## Exercise goal
For the entries below, report every line that includes the word "undecided".

Top of Data

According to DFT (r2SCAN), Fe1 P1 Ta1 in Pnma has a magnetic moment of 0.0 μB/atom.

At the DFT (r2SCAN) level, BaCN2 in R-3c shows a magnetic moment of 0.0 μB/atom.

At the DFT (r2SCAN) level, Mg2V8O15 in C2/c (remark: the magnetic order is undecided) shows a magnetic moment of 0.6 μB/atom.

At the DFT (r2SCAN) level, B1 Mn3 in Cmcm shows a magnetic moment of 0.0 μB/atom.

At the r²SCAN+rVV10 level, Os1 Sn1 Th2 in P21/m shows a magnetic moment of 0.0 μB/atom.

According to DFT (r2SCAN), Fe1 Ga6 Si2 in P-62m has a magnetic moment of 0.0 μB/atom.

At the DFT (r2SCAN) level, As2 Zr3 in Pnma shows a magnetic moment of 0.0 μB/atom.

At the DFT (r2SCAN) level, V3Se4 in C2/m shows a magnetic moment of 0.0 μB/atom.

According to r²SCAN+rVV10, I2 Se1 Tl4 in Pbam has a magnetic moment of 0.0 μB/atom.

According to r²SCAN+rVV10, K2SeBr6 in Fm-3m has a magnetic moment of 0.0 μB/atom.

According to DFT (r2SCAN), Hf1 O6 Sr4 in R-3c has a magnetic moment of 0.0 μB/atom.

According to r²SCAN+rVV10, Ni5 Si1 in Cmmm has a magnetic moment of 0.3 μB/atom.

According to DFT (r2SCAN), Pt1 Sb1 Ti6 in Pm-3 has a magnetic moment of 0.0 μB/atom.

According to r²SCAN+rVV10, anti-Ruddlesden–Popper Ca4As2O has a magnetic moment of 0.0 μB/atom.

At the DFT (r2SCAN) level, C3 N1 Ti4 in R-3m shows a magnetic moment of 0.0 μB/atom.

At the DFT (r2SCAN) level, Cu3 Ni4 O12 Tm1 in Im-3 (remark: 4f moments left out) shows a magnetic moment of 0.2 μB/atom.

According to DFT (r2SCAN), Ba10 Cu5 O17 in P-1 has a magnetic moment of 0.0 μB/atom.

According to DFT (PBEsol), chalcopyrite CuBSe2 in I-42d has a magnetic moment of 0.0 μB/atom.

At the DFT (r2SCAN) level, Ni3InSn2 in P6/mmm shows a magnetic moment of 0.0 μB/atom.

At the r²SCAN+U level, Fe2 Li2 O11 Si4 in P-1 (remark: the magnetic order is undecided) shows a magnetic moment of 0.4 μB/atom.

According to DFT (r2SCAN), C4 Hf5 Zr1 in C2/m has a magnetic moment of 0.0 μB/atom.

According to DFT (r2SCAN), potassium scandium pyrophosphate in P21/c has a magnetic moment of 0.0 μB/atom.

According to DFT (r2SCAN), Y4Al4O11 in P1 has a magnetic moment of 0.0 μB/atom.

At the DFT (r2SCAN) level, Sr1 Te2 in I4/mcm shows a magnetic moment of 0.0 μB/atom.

Bottom of Data

## Result
At the DFT (r2SCAN) level, Mg2V8O15 in C2/c (remark: the magnetic order is undecided) shows a magnetic moment of 0.6 μB/atom.
At the r²SCAN+U level, Fe2 Li2 O11 Si4 in P-1 (remark: the magnetic order is undecided) shows a magnetic moment of 0.4 μB/atom.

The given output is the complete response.